#### Goal of the exercise
In the records below, find the line that contains "Hf 5.868 10.708 20.021" and repeat it, along with each line after it, exactly as written.

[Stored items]
Zn 2.144 2.041 9.352
In 4.377 4.396 9.509
O 4.919 10.344 9.624
In 8.011 3.278 9.73
O 9.089 9.976 9.721
O 7.271 1.149 9.753
O 10.037 4.203 9.767
O 5.296 6.362 9.82
O 4.024 2.425 9.932
O 2.662 5.498 10.131
In 3.577 7.387 10.25
Ga 10.545 8.744 10.214
O 10.401 1.148 10.506
O 1.312 7.717 10.638
Ga 9.773 5.869 10.745
O 2.348 0.462 10.757
In 6.976 7.066 10.999
O 7.973 5.232 11.076
O 6.654 9.108 11.139
In 8.511 0.494 11.247
O 1.663 2.924 11.176
O 9.142 7.595 11.353
In 10.615 2.97 11.521
O 3.534 8.968 11.565
Ga 5.108 10.047 11.585
Zn 0.753 0.324 11.782
O 8.477 2.686 11.794
In 3.613 1.91 11.946
In 2.013 4.756 12.027
O 10.969 9.555 12.011
O 4.093 4.038 12.22
O 10.826 5.136 12.153
O 5.447 0.838 12.257
In 1.592 8.223 12.647
Zn 8.232 4.344 12.753
O 5.857 6.596 12.762
O 10.849 1.463 13.13
In 9.327 8.701 13.086
O 8.266 10.698 13.103
Ga 4.513 5.494 13.204
O 2.803 6.419 13.225
O 2.694 0.977 13.595
O 5.24 9.81 13.644
O 10.927 7.374 13.759
O 1.201 3.857 13.927
Zn 6.01 8.047 14.042
Hf 6.365 0.417 14.222
O 7.897 8.047 14.317
O 9.059 4.627 14.387
Hf 10.994 5.509 14.393
Zn 3.442 10.298 14.38
Zn 9.714 0.495 14.521
Hf 1.25 1.907 14.635
H 9.897 2.889 14.603
O 2.295 8.717 14.585
O 4.455 5.308 15.038
O 5.27 2.054 15.055
O 0.437 0.012 15.402
O 8.037 0.543 15.419
O 10.249 2.561 15.443
Hf 3.121 7.063 15.448
Zn 8.318 6.823 15.643
O 4.914 7.986 15.689
O 1.504 5.87 15.832
Hf 5.694 3.921 15.918
O 5.75 10.794 16.121
O 2.412 2.381 16.222
O 9.998 5.967 16.217
O 3.05 10.732 16.285
O 7.397 2.855 16.43
O 7.06 5.4 16.374
Hf 9.072 4.006 16.567
Hf 1.298 9.769 16.751
Hf 4.286 1.211 16.86
O 7.594 7.944 17.145
O 2.4 7.893 17.223
Hf 5.783 8.989 17.229
Hf 7.781 0.986 17.348
O 4.565 3.454 17.37
O 10.744 8.314 17.391
O 0.086 4.115 17.555
Hf 0.619 6.428 17.652
O 9.457 10.743 17.705
Hf 1.975 3.35 17.907
O 9.245 2.186 18.181
O 5.906 1.32 18.296
O 8.624 4.775 18.303
Hf 7.043 6.121 18.385
O 5.274 7.438 18.439
Hf 9.013 8.865 18.398
O 4.475 9.952 18.525
O 7.191 10.091 18.5
O 1.259 10.714 18.487
O 3.336 1.892 18.655
O 2.148 5.217 18.686
O 0.88 2.182 19.128
O 5.943 4.823 19.247
Hf 10.469 0.617 19.269
Hf 5.225 3.018 19.507
Hf 10.076 3.731 19.48
O 10.691 5.918 19.498
O 8.32 7.241 19.547
Hf 3.637 8.21 19.499
O 1.535 7.779 19.772
O 10.013 9.54 20.015
Hf 2.488 0.734 20.133
Hf 5.88 10.743 20.056
O 6.828 2.481 20.514
O 4.506 1.085 20.732
O 9.819 1.994 20.697
Hf 1.538 5.831 20.655
O 3.638 6.571 20.665
O 8.724 4.529 20.757
O 2.707 9.782 20.779
O 5.046 9.068 20.917
O 0.621 0.236 21.014
O 0.493 4.035 21.038
O 4.3 3.726 21.176
Hf 9.295 6.376 21.186
Hf 0.701 9.118 21.231
O 7.321 10.649 21.371
O 2.288 1.97 21.742
O 0.111 7.02 21.874
Hf 7.491 3.523 22.03
Hf 0.3 2.181 22.123
O 8.048 7.641 22.131
Hf 4.39 5.535 22.283
O 6.41 5.243 22.394
O 2.252 5.678 22.546
Hf 4.15 2.189 22.698
Hf 3.891 9.183 22.66
Hf 8.207 9.558 22.69
O 1.96 8.598 22.842
O 10.223 9.43 22.809
O 4.208 0.079 23.14
O 8.852 5.385 23.093
O 6.197 2.386 23.264
O 8.909 2.641 23.284
O 4.792 7.411 23.281
O 0.588 0.713 23.732
O 4.029 4.077 23.656
O 0.437 3.286 23.832
Hf 7.266 6.615 23.831
Hf 1.35 6.896 23.856
O 7.277 8.675 24.28
O 8.621 10.941 24.262
O 3.212 1.857 24.588
Hf 9.722 4.237 24.573
Hf 7.535 1.722 24.695
Hf 10.514 10.271 24.714
O 10.93 5.94 24.916
O 3.753 9.234 24.863
O 6.139 0.221 24.954
O 5.747 5.831 25.007
O 2.811 6.332 25.055
Hf 4.132 0.149 25.295
Hf 1.173 1.923 25.282
O 0.597 8.531 25.257
O 8.034 3.533 25.485
O 8.415 6.272 25.503
Hf 3.845 4.356 25.628
Hf 4.488 7.416 25.621
Hf 7.296 9.91 26.09
O 10.856 0.585 26.212
O 10.59 3.136 26.211
O 9.303 9.169 26.224
O 2.157 3.536 26.292
Zn 6.755 4.708 26.31
O 5.275 3.202 26.392
Hf 10.03 7.134 26.377
O 2.381 0.315 26.524
O 6.045 8.32 26.569
O 7.946 0.984 26.651

A periodic cell (Ga10HHf40In30O159Zn20, charge +2, net moment 1 μB), relaxed in HSE06:
260
Lattice="11 0 0 0 11 0 0 0 26.6804" pbc="T T T"
O 4.342 5.789 0.331
In 1.72 9.257 0.285
O 5.057 0.024 0.54
O 3.483 8.296 0.729
Ga 0.834 4.082 0.756
O 10.514 5.402 0.913
In 9.648 1.826 0.96
Zn 5.07 1.89 1.098
O 0.413 7.793 1.126
O 7.027 5.319 1.432
Zn 6.915 7.414 1.431
O 7.444 9.668 1.476
O 8.87 7.366 1.585
In 9.635 9.403 1.805
O 0.601 2.598 1.913
O 0.719 10.211 1.934
In 1.899 0.947 1.967
O 1.944 5.065 1.977
In 4.849 9.526 1.98
In 3.669 6.529 2.114
Zn 7.223 0.409 2.294
In 8.9 5.28 2.338
O 3.563 2.162 2.426
Zn 5.942 4.133 2.446
Ga 0.743 6.468 2.405
O 9.248 0.414 2.486
O 6.437 2.28 2.515
O 9.175 3.22 2.768
O 5.386 7.634 2.771
O 3.123 10.415 2.963
Zn 3.024 3.822 3.273
O 2.131 7.352 3.284
O 4.608 5.041 3.453
O 5.786 10.706 3.565
O 10.511 5.954 3.66
Zn 4.247 0.875 3.824
In 1.567 9.241 3.75
Zn 7.78 2.423 3.944
O 10.288 9.105 3.909
In 10.996 3.392 3.986
O 7.913 5.644 4.23
O 0.665 1.317 4.309
In 9.968 0.129 4.522
In 5.775 6.582 4.654
In 9.245 7.393 4.662
O 1.855 3.955 4.782
O 8.031 0.67 4.939
O 7.284 8.09 4.907
In 6.645 9.936 5.331
O 3.483 1.348 5.481
O 7.085 3.087 5.651
O 9.811 3.684 5.653
O 3.858 6.882 5.745
Ga 8.104 4.653 5.824
O 1.884 9.195 5.818
In 1.537 1.246 6.241
In 2.606 5.244 6.21
O 6.319 5.474 6.317
O 4.755 9.707 6.364
O 10.699 0.052 6.541
O 9.911 7.934 6.546
Ga 3.404 8.434 6.599
Zn 5.509 3.579 6.805
Ga 4.263 0.423 6.867
In 7.647 1.441 6.917
Zn 0.314 9.188 6.968
O 7.466 10.381 7.208
O 5.587 1.565 7.388
O 8.793 5.328 7.443
O 3.826 4.187 7.458
O 1.027 5.495 7.487
In 10.544 3.978 7.67
O 2.744 0.359 7.879
O 0.844 2.285 7.947
Ga 9.151 7.063 7.923
O 9.072 2.298 8.088
Zn 6.478 6.013 8.116
O 2.983 8.086 8.421
In 10.319 0.579 8.57
O 7.552 7.578 8.735
O 6.374 4.043 8.783
O 0.534 9.748 8.888
Zn 1.403 6.626 9.009
In 7.064 9.693 9.083
O 10.398 7.006 9.281
Zn 5.432 1.319 9.38
Zn 2.128 2.029 9.382
In 4.364 4.434 9.467
In 2.661 9.931 9.456
O 4.997 10.393 9.589
O 5.329 6.388 9.711
O 9.082 10.044 9.739
O 7.289 1.225 9.778
In 8.023 3.315 9.772
O 10.007 4.229 9.812
O 4.01 2.457 9.907
O 2.722 5.568 10.24
Ga 10.527 8.771 10.242
O 10.407 1.239 10.524
In 3.728 7.346 10.58
O 2.316 0.493 10.749
O 1.337 7.864 10.72
Ga 9.79 5.888 10.79
In 6.981 7.077 10.951
O 6.677 9.11 11.149
O 1.67 2.972 11.221
O 7.961 5.273 11.178
In 8.536 0.569 11.275
O 9.15 7.636 11.299
O 3.552 9.128 11.515
Ga 5.159 10.112 11.547
In 10.621 3.047 11.628
Zn 0.724 0.346 11.78
In 3.596 1.899 11.925
O 8.488 2.723 11.855
O 10.84 9.625 12.041
In 2.111 4.766 12.136
O 5.46 0.874 12.245
O 4.123 3.988 12.227
O 10.879 5.212 12.17
O 5.311 6.789 12.431
In 1.338 8.243 12.759
Zn 7.993 4.306 12.897
In 9.126 8.73 13.054
O 8.181 10.698 13.095
O 10.825 1.444 13.151
Ga 5.156 5.121 13.17
O 2.249 6.408 13.445
O 2.688 0.971 13.585
O 5.221 9.838 13.636
O 10.669 7.492 13.887
Zn 5.811 8.004 13.93
O 1.15 3.801 13.951
O 7.681 7.708 14.041
Hf 6.35 0.417 14.215
O 9.175 4.579 14.381
Hf 0.052 5.576 14.368
Zn 3.415 10.287 14.352
Zn 9.718 0.512 14.57
Hf 1.249 1.882 14.642
H 9.946 2.906 14.642
O 2.238 8.742 14.619
O 4.49 5.294 14.911
O 5.256 2.033 15.048
Hf 3.074 6.969 15.344
O 8.028 0.454 15.429
O 0.441 10.989 15.41
O 10.228 2.481 15.471
Zn 8.321 6.814 15.555
O 4.846 7.961 15.645
Hf 5.741 3.908 15.861
O 1.514 5.787 15.92
O 5.734 10.786 16.117
O 2.426 2.387 16.217
O 10.004 5.986 16.224
O 7.075 5.388 16.347
O 3.055 10.746 16.275
O 7.433 2.833 16.384
Hf 9.113 4.014 16.53
Hf 1.33 9.734 16.716
Hf 4.286 1.227 16.835
O 7.597 7.954 17.053
O 2.386 7.854 17.198
Hf 5.756 8.961 17.168
Hf 7.777 0.972 17.34
O 4.617 3.457 17.336
O 10.742 8.32 17.387
O 0.059 4.081 17.562
Hf 0.625 6.453 17.667
O 9.447 10.729 17.695
Hf 1.95 3.347 17.895
O 9.233 2.145 18.211
O 5.905 1.309 18.289
O 8.606 4.736 18.287
Hf 7.042 6.097 18.342
O 5.277 7.416 18.402
Hf 8.998 8.852 18.362
O 4.464 9.915 18.503
O 7.173 10.061 18.472
O 1.266 10.691 18.474
O 3.341 1.917 18.646
O 2.141 5.186 18.713
O 0.88 2.156 19.121
Hf 10.469 0.592 19.252
O 5.948 4.829 19.254
Hf 5.226 3.017 19.481
Hf 10.052 3.702 19.47
O 10.678 5.896 19.5
O 8.31 7.225 19.503
Hf 3.629 8.179 19.461
O 1.519 7.747 19.743
O 10.004 9.514 19.997
Hf 5.868 10.708 20.021
Hf 2.487 0.715 20.096
O 6.823 2.483 20.504
O 4.505 1.06 20.709
O 9.821 1.966 20.701
Hf 1.525 5.804 20.653
O 3.628 6.559 20.659
O 8.717 4.519 20.755
O 2.704 9.754 20.751
O 5.04 9.037 20.894
O 0.626 0.213 21.002
O 0.485 4.011 21.035
O 4.305 3.711 21.167
Hf 9.287 6.369 21.157
Hf 0.697 9.1 21.204
O 7.307 10.629 21.347
O 2.293 1.948 21.721
O 0.103 7.006 21.866
Hf 7.48 3.514 22.021
Hf 0.308 2.161 22.105
O 8.041 7.635 22.107
Hf 4.387 5.519 22.268
O 6.408 5.236 22.39
O 2.249 5.66 22.544
Hf 3.889 9.167 22.63
Hf 4.149 2.168 22.677
Hf 8.206 9.552 22.669
O 1.957 8.584 22.824
O 10.223 9.421 22.794
O 4.215 0.06 23.125
O 8.856 5.385 23.085
O 6.193 2.372 23.258
O 8.901 2.636 23.277
O 4.788 7.401 23.27
O 4.031 4.061 23.648
O 0.595 0.697 23.725
O 0.432 3.267 23.823
Hf 7.271 6.61 23.818
Hf 1.352 6.889 23.846
O 8.623 10.935 24.245
O 7.285 8.669 24.265
O 3.211 1.837 24.571
Hf 9.723 4.229 24.559
Hf 7.539 1.716 24.686
Hf 10.515 10.261 24.699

#### Exercise solution
Hf 5.868 10.708 20.021
Hf 2.487 0.715 20.096
O 6.823 2.483 20.504
O 4.505 1.06 20.709
O 9.821 1.966 20.701
Hf 1.525 5.804 20.653
O 3.628 6.559 20.659
O 8.717 4.519 20.755
O 2.704 9.754 20.751
O 5.04 9.037 20.894
O 0.626 0.213 21.002
O 0.485 4.011 21.035
O 4.305 3.711 21.167
Hf 9.287 6.369 21.157
Hf 0.697 9.1 21.204
O 7.307 10.629 21.347
O 2.293 1.948 21.721
O 0.103 7.006 21.866
Hf 7.48 3.514 22.021
Hf 0.308 2.161 22.105
O 8.041 7.635 22.107
Hf 4.387 5.519 22.268
O 6.408 5.236 22.39
O 2.249 5.66 22.544
Hf 3.889 9.167 22.63
Hf 4.149 2.168 22.677
Hf 8.206 9.552 22.669
O 1.957 8.584 22.824
O 10.223 9.421 22.794
O 4.215 0.06 23.125
O 8.856 5.385 23.085
O 6.193 2.372 23.258
O 8.901 2.636 23.277
O 4.788 7.401 23.27
O 4.031 4.061 23.648
O 0.595 0.697 23.725
O 0.432 3.267 23.823
Hf 7.271 6.61 23.818
Hf 1.352 6.889 23.846
O 8.623 10.935 24.245
O 7.285 8.669 24.265
O 3.211 1.837 24.571
Hf 9.723 4.229 24.559
Hf 7.539 1.716 24.686
Hf 10.515 10.261 24.699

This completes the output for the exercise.